## YOUR TASK
The data below must be repeated exactly. Leave nothing out.
BEGIN STUDY MATERIAL
DFT results

Compound, Space group, Method, Result, measured
La7Sr, Immm, r²SCAN, average volume per atom 40.7 A^3/atom, -
TaW2, P-3m1, r²SCAN, reflectivity (450 nm) 51 %; reflectivity (550 nm) 54 %; reflectivity (633 nm) 58 %; reflectivity (650 nm) 59 %, -
K2AcReN4, I-4, r²SCAN, Re–N nearest-neighbor distance 1.82 Å; Ac–N nearest-neighbor distance 2.45 Å; K–N nearest-neighbor distance 2.71 Å, -
Sc6Se5, C2/m, r²SCAN, average volume per atom 21.3 A^3/atom, -
Sc4PtGeO, Cmcm, r²SCAN, formation enthalpy -1.62 eV/atom, -
TaPd6Ag, P4/mmm, r²SCAN, electric field gradient (EFG) Vzz at tantalum nuclei -3.95 ×10²¹ V/m²; EFG asymmetry parameter η at the Ta site 0.00; magnitude of CQ(Ta) 303 MHz; frequency of the uppermost Ta NQR line 64.8 MHz; electric field gradient (EFG) Vzz at silver nuclei 1.82 ×10²¹ V/m²; EFG asymmetry parameter η at the Ag site 0.00, -
Cs2F12Hg3Y, R-3m, r²SCAN, unscreened Drude plasma energy 1.32 eV; lowest of the three principal unscreened plasma energies 0.04 eV; energy of the lowest-lying plasmon 1.25 eV; interband threshold energy Eib 0.45 eV; optical transparency window width ΔE above the plasmon 4.05 eV; αs (opaque sample) 86 %, -
emplectite (BiCuS2), -, r2SCAN+rVV10, G 26.6 GPa; Young's modulus 69.6 GPa; Poisson ratio (ν) 0.31; ρ_calc 6.48 g cm⁻³; bulk modulus (K) 60.8 GPa; universal elastic anisotropy index 0.20, density = 6.38 g/cm³ (emplectite)
Mg2Pd8Ta, C2/m, r²SCAN, N(EF) with SOC 0.51 per eV per atom, -
Br6Cs4Ge, R-3c, r2SCAN+rVV10 shifted to the HSE06 gap, static index of refraction (electronic only) 1.83; electronic contribution to the dielectric constant 3.35; real part of the complex refractive index at 589 nm 1.89; long-wavelength Δn 0.010; 589 nm birefringence 0.010; Vd 20, -
BaIrSi2, R-3m, r²SCAN, absorptive part of the interband relative permittivity at 3 eV 6.0; absorptive part of the interband relative permittivity at 5 eV 6.0, -
CaLa2Ni6, P6/mmm, r²SCAN, log-log slope of magnetic moment versus volume 1.11; bulk modulus (K) 87.2 GPa, -
Au2CdO4, I41/a, r²SCAN, energy spacing of the two uppermost valence bands 0.23 eV, -
Br6NaRbSn2, R3, r2SCAN + SOC, spin splitting ΔEVB 0.00 meV; valence-band linear Rashba/Dresselhaus spin-splitting coefficient 0.17 eV Å; CB spin splitting 210 meV; conduction band spin splitting parameter αc 1.4 eV Å, -
Ba5PSb2, C2/c, r2SCAN+rVV10, net spin moment μS from a spin-orbit calculation 0.98 μB per formula unit, -
Ba4In2Mg, R-3m, r²SCAN, G 9.8 GPa; Young's modulus 24.8 GPa; Poisson ratio (ν) 0.26; ρ_calc 4.31 g cm⁻³; bulk modulus (K) 17.5 GPa; universal elastic anisotropy index 0.72, -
END STUDY MATERIAL
## OUTPUT FOR THIS TASK
DFT results

Compound, Space group, Method, Result, measured
La7Sr, Immm, r²SCAN, average volume per atom 40.7 A^3/atom, -
TaW2, P-3m1, r²SCAN, reflectivity (450 nm) 51 %; reflectivity (550 nm) 54 %; reflectivity (633 nm) 58 %; reflectivity (650 nm) 59 %, -
K2AcReN4, I-4, r²SCAN, Re–N nearest-neighbor distance 1.82 Å; Ac–N nearest-neighbor distance 2.45 Å; K–N nearest-neighbor distance 2.71 Å, -
Sc6Se5, C2/m, r²SCAN, average volume per atom 21.3 A^3/atom, -
Sc4PtGeO, Cmcm, r²SCAN, formation enthalpy -1.62 eV/atom, -
TaPd6Ag, P4/mmm, r²SCAN, electric field gradient (EFG) Vzz at tantalum nuclei -3.95 ×10²¹ V/m²; EFG asymmetry parameter η at the Ta site 0.00; magnitude of CQ(Ta) 303 MHz; frequency of the uppermost Ta NQR line 64.8 MHz; electric field gradient (EFG) Vzz at silver nuclei 1.82 ×10²¹ V/m²; EFG asymmetry parameter η at the Ag site 0.00, -
Cs2F12Hg3Y, R-3m, r²SCAN, unscreened Drude plasma energy 1.32 eV; lowest of the three principal unscreened plasma energies 0.04 eV; energy of the lowest-lying plasmon 1.25 eV; interband threshold energy Eib 0.45 eV; optical transparency window width ΔE above the plasmon 4.05 eV; αs (opaque sample) 86 %, -
emplectite (BiCuS2), -, r2SCAN+rVV10, G 26.6 GPa; Young's modulus 69.6 GPa; Poisson ratio (ν) 0.31; ρ_calc 6.48 g cm⁻³; bulk modulus (K) 60.8 GPa; universal elastic anisotropy index 0.20, density = 6.38 g/cm³ (emplectite)
Mg2Pd8Ta, C2/m, r²SCAN, N(EF) with SOC 0.51 per eV per atom, -
Br6Cs4Ge, R-3c, r2SCAN+rVV10 shifted to the HSE06 gap, static index of refraction (electronic only) 1.83; electronic contribution to the dielectric constant 3.35; real part of the complex refractive index at 589 nm 1.89; long-wavelength Δn 0.010; 589 nm birefringence 0.010; Vd 20, -
BaIrSi2, R-3m, r²SCAN, absorptive part of the interband relative permittivity at 3 eV 6.0; absorptive part of the interband relative permittivity at 5 eV 6.0, -
CaLa2Ni6, P6/mmm, r²SCAN, log-log slope of magnetic moment versus volume 1.11; bulk modulus (K) 87.2 GPa, -
Au2CdO4, I41/a, r²SCAN, energy spacing of the two uppermost valence bands 0.23 eV, -
Br6NaRbSn2, R3, r2SCAN + SOC, spin splitting ΔEVB 0.00 meV; valence-band linear Rashba/Dresselhaus spin-splitting coefficient 0.17 eV Å; CB spin splitting 210 meV; conduction band spin splitting parameter αc 1.4 eV Å, -
Ba5PSb2, C2/c, r2SCAN+rVV10, net spin moment μS from a spin-orbit calculation 0.98 μB per formula unit, -
Ba4In2Mg, R-3m, r²SCAN, G 9.8 GPa; Young's modulus 24.8 GPa; Poisson ratio (ν) 0.26; ρ_calc 4.31 g cm⁻³; bulk modulus (K) 17.5 GPa; universal elastic anisotropy index 0.72, -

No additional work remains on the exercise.